> **EXERCISE INSTRUCTIONS**
Reproduce exactly the lines from the one containing "At the ML-r2SCAN level, BaHf2Zr12C6O3" through the last line of the records below, both included, and nothing else.

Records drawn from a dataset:
interface between Ni3Ge and GaSb(100) by ML-r2SCAN → interface energy 0.94 J/m²
Ba14CoHf12TaO42 in No. 156, C_O, at the defect's most favorable μ limit by ML-r2SCAN with HSE06 band edges (remark: further charges may be stable) → formation energy with Fermi level in mid gap 4.71 eV
Rh2Pd4AuSb in R-3m, (01-18) surface by ML-r2SCAN → surface energy 1.37 J/m2
Al(001) on Ti2N(111) (anti-rutile structure) by ML-r2SCAN+rVV10 (remark: this method failed a lab check) → work of separation 2.44 J/m²
I41/amd SrCu2O2(100) on P63/mmc MoS2(0001) by ML-r2SCAN+rVV10 (remark: this method failed a lab check) → work of separation 0.61 J/m²
HoSeBr in No. 59, H_i by an ML model of the study of a defect (r2SCAN+rVV10, against HSE06's band edges) (remark: further charges may be stable) → defect's formation energy in mid-gap, under the growth that favours it 1.84 eV
Cd5Al6Sb4O24 in No. 98 by ML-HSE06 → static dielectric constant 10.6
(121)-oriented AgO surface in No. 13, from the bulk band edges by ML-r2SCAN+U → ionization potential 5.97 eV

Learned estimates of DFT results

ML-r2SCAN and r2SCAN+rVV10 predicts that Sr2CdSbAs [Cmc21, no. 36] has a real part of the refractive index of 3.05.
ML-r2SCAN with HSE06 band edges predicts that N on O's site in Ca3TeO6 [P21/c] (remark: further charges may be stable) has a (-/0) defect level below the bottom of the conduction band of 2.91 eV.
ML-r2SCAN gives Ti2Pb3O10 [P21] a crystal density of 7.95 g/cm3.
ML-r2SCAN gives Sc6Zr2O [C2/c, no. 15] a bulk/shear modulus ratio of 1.74.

Surrogate-model predictions for real and hypothetical materials (not simulated directly).

We ran ML-r²SCAN+rVV10 with HSE06 band edges on ZrS3 monolayer on a ZrSiS electrode (remark: this method failed a lab check) and found that its electron barrier height is 0.24 eV.
We ran ML-r²SCAN, quasi-harmonic to first order on RbCsLiFeF6 [#216] and found that its mean linear thermal expansion coefficient at 300 K from r2SCAN is 35.9 ppm/K.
According to ML-r2SCAN and r2SCAN+rVV10, GaAlS2 (space group R3m) has a static relative permittivity of 8.

At the ML-DFT-r2SCAN level, CaY5Be4P8ON21 (space group Cm) shows a static relative permittivity of 15.

At the ML-DFT-r2SCAN level, Ag2Al2GeS6 (space group C2/m) shows a static relative permittivity of 11.

At the ML-r2SCAN and r2SCAN+rVV10 level, ordered SiTe0.5Se1.5 (space group I2_13) shows a static relative permittivity of 6.0.

At the ML-DFT-r2SCAN level, CaTi2SnO6 (space group Amm2) shows a static relative permittivity of 21.

At the ML-PBEsol+U level, S2WO6 (space group P4_2/mnm) shows a static relative permittivity of 12.

At the ML-r2SCAN and r2SCAN+rVV10 level, ordered Al2Sn0.125Si0.875Se (space group I-4) shows a static relative permittivity of 12.

At the ML-r2SCAN and r2SCAN+rVV10 level, Ba2ZnSb2 (space group Cmc2_1) shows a static relative permittivity of 19.

At the ML-r2SCAN+U and HSE06 level, lanthanum chromate(V) (space group I4_1/amd) shows a static relative permittivity of 13.

According to ML-r2SCAN+rVV10, CuAl5Te8 (space group F-43m) has a static relative permittivity of 14.

According to ML-r2SCAN and r2SCAN+rVV10, CsNdS2 (space group R-3m) has a static relative permittivity of 12.

According to ML-r2SCAN and r2SCAN+rVV10, KMg3Ga4Cl15 (space group Pna2_1) has a static relative permittivity of 7.

According to ML-r2SCAN and r2SCAN+rVV10, Ca6I2BrN3 (space group P63/mmc) has a static relative permittivity of 13.

According to ML-HSEsol, ordered Mg0.5Hg0.5Te0.25S0.75 (space group C2) has a static relative permittivity of 11.

At the ML-r2SCANh level, tantalum oxynitride (space group P2_1/c) shows a static relative permittivity of 24.

At the ML-DFT-r2SCAN level, MgAlBO4 (space group P2_1) shows a static relative permittivity of 7.

At the ML-r2SCANh level, Tl2CaO4 (space group I4/m) shows a static relative permittivity of 15.

At the ML-r2SCAN+rVV10 level, ThH2Se (space group Pmmn) shows a static relative permittivity of 20.

At the ML-DFT-r2SCAN level, Zn3BeS4 (space group P-43m) shows a static relative permittivity of 8.

At the ML-DFT-r2SCAN level, grossular (Ca3Al2Si3O12) shows a static relative permittivity of 9.

At the ML-r2SCAN and r2SCAN+rVV10 level, RbYSnTe3 (space group P2_1/m) shows a static relative permittivity of 15.

According to ML-r2SCAN+rVV10, Ge3O2Se3 (space group R-3) has a static relative permittivity of 10.

According to ML-r2SCAN+rVV10, La2GeTe4 (space group I-42d) has a static relative permittivity of 46.

According to ML-DFT-r2SCAN, strontium peroxide (space group C2/c) has a static relative permittivity of 9.

At the ML-DFT-r2SCAN level, Cs3NbTe2S2 (space group Cmmm) shows a static relative permittivity of 7.

At the ML-r2SCAN and r2SCAN+rVV10 level, Cs2AgVS4 (space group Fddd) shows a static relative permittivity of 7.

At the ML-DFT-r2SCAN level, BiRhS (space group P2_13) shows a static relative permittivity of 32.

According to ML-DFT-r2SCAN, BiTiF7 (space group P2_1) has a static relative permittivity of 19.

At the ML-r2SCAN and r2SCAN+rVV10 level, ZnAl2Te3S (space group P1) shows a static relative permittivity of 9.

According to ML-r2SCANh, In2Ga3Sb5 (space group Imm2) has a static relative permittivity of 16.

According to ML-DFT-r2SCAN, Zr2Ge3O10 (space group Cmm2) has a static relative permittivity of 27.

At the ML-r2SCAN and r2SCAN+rVV10 level, Li4Sn3Se8 (space group R-3m) shows a static relative permittivity of 18.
Estimates from a network trained on simulations for real and hypothetical materials

According to ML-r2SCAN+rVV10, a-SnO2-Lu2O3-Ga2O3-In2O3 (14.4 mol% Lu2O3, 9.8 mol% Ga2O3 and 6.5 mol% In2O3, balance SnO2) (remark: a learned potential made the glass) has a formation energy per atom (E_form) of -2.2 eV atom⁻¹.
At the ML-r2SCAN+rVV10 level, CuAu(101) on TaB(101) (CrB structure) (remark: this method failed a lab check) shows a work of interfacial separation per unit area of 3.2 J/m^2.
At the ML-r2SCAN level, BaHf2Zr12C6O3 (#189) shows a formation enthalpy of -1.3 eV atom⁻¹.
According to ML-r2SCAN, a neutral Ru vacancy in TiRuIn (F-43m) (Ru-rich) has an energy of formation of 0.9 eV.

> **WRITTEN RESPONSE**
At the ML-r2SCAN level, BaHf2Zr12C6O3 (#189) shows a formation enthalpy of -1.3 eV atom⁻¹.
According to ML-r2SCAN, a neutral Ru vacancy in TiRuIn (F-43m) (Ru-rich) has an energy of formation of 0.9 eV.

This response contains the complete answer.